— WHAT THE TASK ASKS —
Nothing but the lines from the one that contains "0.257 states/eV per atom" through the end of the data should be reproduced, and each must match exactly.
◇ ◇ ◇ ◇ ◇
Formula  Symmetry  Case  Theory  Remark  Result
WMo2Ge3Si3  Cm  neutral germanium vacancy defect (Vac(Ge)) (next to 3 Mo, 5 Si and 2 W), 27-atom supercell  r²SCAN+D3(BJ)-ATM  -  density of states within about 0.4 eV of the Fermi level 0.366 states/eV per atom
Be3CuS4  P-43m  -  LAK  -  density of states within about 0.4 eV of the Fermi level 0.542 states/eV per atom
Zr2TiGa2  C2/m  hafnium-on-titanium substitution (Hf(Ti)), on 1 of 7 sublattice sites  DFT (r2SCAN)  -  density of states within about 0.4 eV of the Fermi level 0.855 states/eV per atom
Nb15In  Pm-3m  neutral niobium vacancy defect (Vac(Nb)) (site 2 of 4), 32-atom supercell  r²SCAN+D3(BJ)-ATM  -  density of states within about 0.4 eV of the Fermi level 1.032 states/eV per atom
WC-type ruthenium monoboride  -  nitrogen-on-boron substitution (N(B)), doped with 5.56% nitrogen  DFT (r2SCAN)  -  density of states within about 0.4 eV of the Fermi level 0.293 states/eV per atom
SrCu3O4  Cmmm  neutral strontium vacancy defect (Vac(Sr)), 32-atom supercell  DFT (PBEsol)  doubtful: the moment doesn't fit the electron count, so bands are partly filled on this k-mesh  density of states within about 0.4 eV of the Fermi level 0.401 states/eV per atom; spin polarisation near the Fermi level 3.43 %; net spin moment of the cell 1.035 μB; largest spin moment on one atom 0.185 μB
WTiMo2S8  P3m1  neutral W-on-Mo antisite (site 2 of 2), 36-atom cell  DFT (r2SCAN)  -  density of states within about 0.4 eV of the Fermi level 0.143 states/eV per atom
LaAg3In2  P63/mmc  -  vdW-DF2  doubtful  density of states within about 0.4 eV of the Fermi level 0.396 states/eV per atom
CaPd2GeSi  I4mm  tin-on-silicon substitution (Sn(Si)), on 1 of 5 sublattice sites  hybrid DFT (HSE06)  -  density of states within about 0.4 eV of the Fermi level 0.362 states/eV per atom
La2Zn2In  P4/mbm  -  DFT (PBEsol)  -  density of states within about 0.4 eV of the Fermi level 0.811 states/eV per atom
Y2Cr2C3  C2/m  phosphorus-on-carbon substitution (P(C)) (3-fold site), on 1 of 12 sublattice sites  DFT (r2SCAN)  -  density of states within about 0.4 eV of the Fermi level 0.589 states/eV per atom
TaNb2B4  Immm  -  DFT-LDA  -  density of states within about 0.4 eV of the Fermi level 0.298 states/eV per atom
Hf3RhCu2Al3  P31m  zinc-on-aluminum substitution (Zn(Al)), on 1 of 9 sublattice sites  DFT (r2SCAN)  -  density of states within about 0.4 eV of the Fermi level 0.604 states/eV per atom
Y3InN2  P63/mmc  -  DFT-LDA  -  density of states within about 0.4 eV of the Fermi level 0.410 states/eV per atom
Ta3W3Mo  R3m  -  optB88-vdW  -  density of states within about 0.4 eV of the Fermi level 0.597 states/eV per atom
LiFePb2O6  R3  neutral O vacancy (next to 1 Fe), 40-atom cell  MS0  -  density of states within about 0.4 eV of the Fermi level 0.154 states/eV per atom; spin polarisation near the Fermi level -33.06 %; net spin moment of the cell 8.05 μB; largest spin moment on one atom 2.939 μB
Ba3SrPt3  R-3  neutral strontium self-interstitial (Sr(i)), 28-atom supercell  DFT (r2SCAN)  -  density of states within about 0.4 eV of the Fermi level 0.482 states/eV per atom
MnFe8Co3Ni4  P4mm  germanium-on-nickel substitution (Ge(Ni)) (site 4 of 4), doped with 25% germanium  DFT (PBEsol)  doubtful  density of states within about 0.4 eV of the Fermi level 1.077 states/eV per atom; spin polarisation near the Fermi level -12.58 %; net spin moment of the cell 21.53 μB; largest spin moment on one atom 2.629 μB
Sc2Rh5B2Si  P4/mbm  gallium-on-boron substitution (Ga(B)), on 1 of 8 sublattice sites  r²SCAN+SOC  -  density of states within about 0.4 eV of the Fermi level 0.263 states/eV per atom
Ag2Cu3NiSn2  Pmm2  neutral Ni-on-Cu antisite (next to 4 Ag, 4 Cu and 4 Sn), 32-atom cell  DFT (r2SCAN)  -  density of states within about 0.4 eV of the Fermi level 0.364 states/eV per atom
C11b Cr2Al  I4/mmm  -  r²SCAN+rVV10  -  density of states within about 0.4 eV of the Fermi level 0.721 states/eV per atom
Zr3N  R-3c  neutral zirconium vacancy defect (Vac(Zr)), 32-atom supercell  r²SCAN+rVV10  -  density of states within about 0.4 eV of the Fermi level 0.773 states/eV per atom
Hf3Te  P1  selenium-on-tellurium substitution (Se(Te)), on 1 of 8 sublattice sites  DFT (PBEsol)  -  density of states within about 0.4 eV of the Fermi level 0.677 states/eV per atom
Ni6Sb  P4/mmm  -  MS1  -  density of states within about 0.4 eV of the Fermi level 0.858 states/eV per atom; spin polarisation near the Fermi level -52.44 %; largest spin moment on one atom 0.934 μB
Nb3WMo4  P4/mmm  tantalum-on-molybdenum substitution (Ta(Mo)) (8-fold site), doped with 25% tantalum  BEEF-vdW  -  density of states within about 0.4 eV of the Fermi level 0.732 states/eV per atom
HfNb2MoB4  C2/m  -  DFT (r2SCAN)  -  density of states within about 0.4 eV of the Fermi level 0.244 states/eV per atom
NbRu3Si2  P4/mmm  molybdenum-on-niobium substitution (Mo(Nb)), on 1 of 4 sublattice sites  HSE12s  -  density of states within about 0.4 eV of the Fermi level 0.373 states/eV per atom
W2As3  C2/m  iridium-on-tungsten substitution (Ir(W)) (8-fold site), on 1 of 12 sublattice sites  HSE12s  -  density of states within about 0.4 eV of the Fermi level 0.257 states/eV per atom
Ni10Sn3  P63/m  -  HSE03  -  density of states within about 0.4 eV of the Fermi level 0.714 states/eV per atom
SrInB2O6  R-3  aluminum-on-boron substitution (Al(B)), on 1 of 8 sublattice sites  v2-sregTM  -  density of states within about 0.4 eV of the Fermi level 0.472 states/eV per atom
SnSi7C2  Cm  neutral lithium interstitial defect (Li(i)), 30-atom supercell  rMS-RPBEl  -  density of states within about 0.4 eV of the Fermi level 0.111 states/eV per atom
TaNb3Al12  P2/m  Ge substituting for Al (site 1 of 6), 1 in 24  DFT (r2SCAN)  -  density of states within about 0.4 eV of the Fermi level 0.188 states/eV per atom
◇ ◇ ◇ ◇ ◇
— WRITTEN RESPONSE —
W2As3  C2/m  iridium-on-tungsten substitution (Ir(W)) (8-fold site), on 1 of 12 sublattice sites  HSE12s  -  density of states within about 0.4 eV of the Fermi level 0.257 states/eV per atom
Ni10Sn3  P63/m  -  HSE03  -  density of states within about 0.4 eV of the Fermi level 0.714 states/eV per atom
SrInB2O6  R-3  aluminum-on-boron substitution (Al(B)), on 1 of 8 sublattice sites  v2-sregTM  -  density of states within about 0.4 eV of the Fermi level 0.472 states/eV per atom
SnSi7C2  Cm  neutral lithium interstitial defect (Li(i)), 30-atom supercell  rMS-RPBEl  -  density of states within about 0.4 eV of the Fermi level 0.111 states/eV per atom
TaNb3Al12  P2/m  Ge substituting for Al (site 1 of 6), 1 in 24  DFT (r2SCAN)  -  density of states within about 0.4 eV of the Fermi level 0.188 states/eV per atom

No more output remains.